ASSIGNMENT: Look below for the line containing "13 cells of". Reproduce it and every line after it exactly, and nothing more.

GIVEN INFORMATION:
------------------------------------

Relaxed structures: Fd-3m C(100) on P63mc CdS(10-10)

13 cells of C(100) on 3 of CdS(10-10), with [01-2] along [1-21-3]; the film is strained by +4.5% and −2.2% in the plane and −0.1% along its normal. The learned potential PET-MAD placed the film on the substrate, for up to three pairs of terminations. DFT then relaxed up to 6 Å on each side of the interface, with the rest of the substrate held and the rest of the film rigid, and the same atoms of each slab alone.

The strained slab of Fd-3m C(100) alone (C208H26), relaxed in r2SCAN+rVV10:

------------------------------------

ANSWER SECTION:
13 cells of C(100) on 3 of CdS(10-10), with [01-2] along [1-21-3]; the film is strained by +4.5% and −2.2% in the plane and −0.1% along its normal. The learned potential PET-MAD placed the film on the substrate, for up to three pairs of terminations. DFT then relaxed up to 6 Å on each side of the interface, with the rest of the substrate held and the rest of the film rigid, and the same atoms of each slab alone.

The strained slab of Fd-3m C(100) alone (C208H26), relaxed in r2SCAN+rVV10:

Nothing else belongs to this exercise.